**Assigned task:** There is one span to output from the data below: the lines starting at the line with "Calculations on P213" and ending at the line with "Calculations on SrGa₄O₇(001)". Output it exactly, ends included, nothing more.

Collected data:
..........
First-principles data

Calculations on CuBr(100) [F4̄3m] with an Al₂O₃(100) [C2/m] overlayer with r2SCAN+rVV10 yield a work of separation of 0.346 J/m², a shortest distance across of 2.63 Å and an interface dipole of -0.301 eV.
With r2SCAN+rVV10, we obtain for TiN(100) [Fm3̄m] with a FeAl₃Si₂(001) [Pbcn] overlayer a work of separation of 2.07 J/m², a shortest distance across of 2.00 Å and a contact potential of 1.46 eV.
With r2SCAN+rVV10, we obtain for GaN(112̄0) [P6₃mc] with a RbLaO₂(101̄4) [R3̄m] overlayer a work of separation of 1.63 J/m², a shortest distance across of 1.93 Å and an interface dipole of -3.33 eV.
With r2SCAN+rVV10, we obtain for Immm Rb2PtS2(011) on P-3m1 MgCl2(0001) a work of separation of 0.221 J/m², a shortest distance across of 3.40 Å and an interface dipole of -0.00365 eV.
With r2SCAN+rVV10, we obtain for MgBr₂(0001) [P3̄m1] with an Al(111) [Fm3̄m] overlayer (remark: this method failed a lab check: work of separation) a work of separation of 0.230 J/m².
With r2SCAN+rVV10, we obtain for HfO₂(101) [P4₂/nmc] with an AgScO₂(112̄0) [R3̄m] overlayer a work of separation of 1.29 J/m², a shortest distance across of 1.99 Å and an interface dipole of -0.935 eV.
With r2SCAN+rVV10, we obtain for Pnma CaSc2O4(100) on P42/nmc ZrO2(101) a work of separation of 1.06 J/m², a shortest distance across of 2.04 Å and an interface dipole of -1.54 eV.
Calculations on PtSb(101̄0) [P6₃/mmc] with an Al(100) [Fm3̄m] overlayer with r2SCAN+rVV10 yield a work of separation of 1.85 J/m², a shortest distance across of 2.45 Å and a contact potential of -0.312 eV.
With r2SCAN+rVV10, we obtain for YGa₂(101̄1) [P6/mmm] with a Sn(100) [I4₁/amd] overlayer a work of separation of 1.38 J/m², a shortest distance across of 2.73 Å and a contact potential of -0.115 eV.
Calculations on Fm-3m Al(100) on P4/nmm BiOF(001) with r2SCAN+rVV10 (remark: this method failed a lab check: work of separation) yield a work of separation of 0.580 J/m².
With r2SCAN+rVV10, we obtain for Zn₂V₂O₇(110) [C2/m] with a TaS₂(0001) [P6₃/mmc] overlayer (remark: this method failed a lab check: work of separation) a work of separation of 0.305 J/m².
With r2SCAN+rVV10, we obtain for P63/mmc InGaO3(11-20) on I-42d CuGaSe2(101) a work of separation of 1.02 J/m², a shortest distance across of 1.79 Å and an interface dipole of -0.804 eV.
With r2SCAN+rVV10, we obtain for MoSe₂(0001) [P6₃/mmc] with a PdGa(111) [P2₁3] overlayer (remark: this method failed a lab check: work of separation) a work of separation of 0.948 J/m².
Calculations on LaH₂(111) [Fm3̄m] with an In(101) [I4/mmm] overlayer with r2SCAN+rVV10 yield a work of separation of 1.38 J/m², a shortest distance across of 2.87 Å and a contact potential of 1.41 eV.
With r2SCAN+rVV10, we obtain for CdTe(110) [F4̄3m] with a NaF(100) [Fm3̄m] overlayer, coincidence cell 2 a work of separation of 0.157 J/m², a shortest distance across of 2.37 Å and an interface dipole of -1.39 eV.
With r2SCAN+rVV10, we obtain for P4/mbm KAlF4(001) on Fm-3m LiCl(100) a work of separation of 0.154 J/m², a shortest distance across of 3.16 Å and an interface dipole of -0.112 eV.
Calculations on P213 PdGa(100) on Im-3m W(100) with r2SCAN+rVV10 yield a work of separation of 4.08 J/m², a shortest distance across of 2.59 Å and a contact potential of 0.278 eV.
With r2SCAN+rVV10, we obtain for I4/mmm In(101) on Fm-3m Ni(111) a work of separation of 2.68 J/m², a shortest distance across of 2.49 Å and a contact potential of -0.990 eV.
With r2SCAN+rVV10, we obtain for Bi₄Se₃(0001) [R3̄m] with an In(101) [I4/mmm] overlayer a work of separation of 0.534 J/m², a shortest distance across of 3.19 Å and a contact potential of -0.433 eV.
With r2SCAN+rVV10, we obtain for YSb(100) [Fm3̄m] with an YIr₂(111) [Fd3̄m] overlayer a work of separation of 2.34 J/m², a shortest distance across of 2.59 Å and a contact potential of -0.484 eV.
Calculations on SrGa₄O₇(001) [C2/c] with an Ag₂SiO₃(001) [P2₁2₁2₁] overlayer with r2SCAN+rVV10 yield a work of separation of 1.76 J/m², a shortest distance across of 1.83 Å and an interface dipole of -0.266 eV.
With r2SCAN+rVV10, we obtain for AlN(101̄0) [P6₃mc] with a Zr₂Si(101) [I4/mcm] overlayer (remark: this method failed a lab check: work of separation) a work of separation of 2.24 J/m².
Calculations on MoP(101̄1) [P6̄m2] with a FeNi(101) [P4/mmm] overlayer with r2SCAN+rVV10 yield a work of separation of 4.15 J/m², a shortest distance across of 2.29 Å and a contact potential of 0.686 eV.
Calculations on R-3m Ti8C5(0001) on Pnma BaCO3(001) with r2SCAN+rVV10 (remark: this method failed a lab check: work of separation) yield a work of separation of 0.643 J/m².
Calculations on Ba₂OTe(001) [P4/nmm] with a Zr(0001) [P6₃/mmc] overlayer, coincidence cell 2 with r2SCAN+rVV10 (remark: this method failed a lab check: work of separation) yield a work of separation of 0.849 J/m².
Calculations on Pmn21 Ag3AsS4(010) on P21/m PbTi3O7(001) with r2SCAN+rVV10 yield a work of separation of 0.646 J/m², a shortest distance across of 2.37 Å and an interface dipole of -0.232 eV.
Calculations on Immm RbO(011) on R-3c Fe2O3(01-12) with r2SCAN+rVV10 yield a work of separation of 0.569 J/m², a shortest distance across of 2.76 Å and an interface dipole of -2.98 eV.
With r2SCAN+rVV10, we obtain for Sb₂S₃(101) [Pnma] with a ScSe(100) [Fm3̄m] overlayer, coincidence cell 2 (remark: this method failed a lab check: work of separation) a work of separation of 1.16 J/m².
With r2SCAN+rVV10, we obtain for Cmcm SnSe(010) on I41/amd NbBO4(110) a work of separation of 0.269 J/m², a shortest distance across of 2.96 Å and an interface dipole of -1.37 eV.
Calculations on HfO₂(210) [Pca2₁] with a CaPtF₆(011̄2) [R3̄] overlayer with r2SCAN+rVV10 yield a work of separation of 1.08 J/m², a shortest distance across of 2.11 Å and an interface dipole of 0.0834 eV.
Calculations on Fm-3m BaO(100) on Fm-3m SrSe(100) with r2SCAN+rVV10 yield a work of separation of 0.415 J/m², a shortest distance across of 2.54 Å and an interface dipole of -1.35 eV.
Calculations on Au(110) [Fm3̄m] with a SrPd₅(101̄0) [P6/mmm] overlayer, coincidence cell 4 with r2SCAN+rVV10 yield a work of separation of 2.92 J/m², a shortest distance across of 2.62 Å and a contact potential of 0.288 eV.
..........
**Output:**
Calculations on P213 PdGa(100) on Im-3m W(100) with r2SCAN+rVV10 yield a work of separation of 4.08 J/m², a shortest distance across of 2.59 Å and a contact potential of 0.278 eV.
With r2SCAN+rVV10, we obtain for I4/mmm In(101) on Fm-3m Ni(111) a work of separation of 2.68 J/m², a shortest distance across of 2.49 Å and a contact potential of -0.990 eV.
With r2SCAN+rVV10, we obtain for Bi₄Se₃(0001) [R3̄m] with an In(101) [I4/mmm] overlayer a work of separation of 0.534 J/m², a shortest distance across of 3.19 Å and a contact potential of -0.433 eV.
With r2SCAN+rVV10, we obtain for YSb(100) [Fm3̄m] with an YIr₂(111) [Fd3̄m] overlayer a work of separation of 2.34 J/m², a shortest distance across of 2.59 Å and a contact potential of -0.484 eV.
Calculations on SrGa₄O₇(001) [C2/c] with an Ag₂SiO₃(001) [P2₁2₁2₁] overlayer with r2SCAN+rVV10 yield a work of separation of 1.76 J/m², a shortest distance across of 1.83 Å and an interface dipole of -0.266 eV.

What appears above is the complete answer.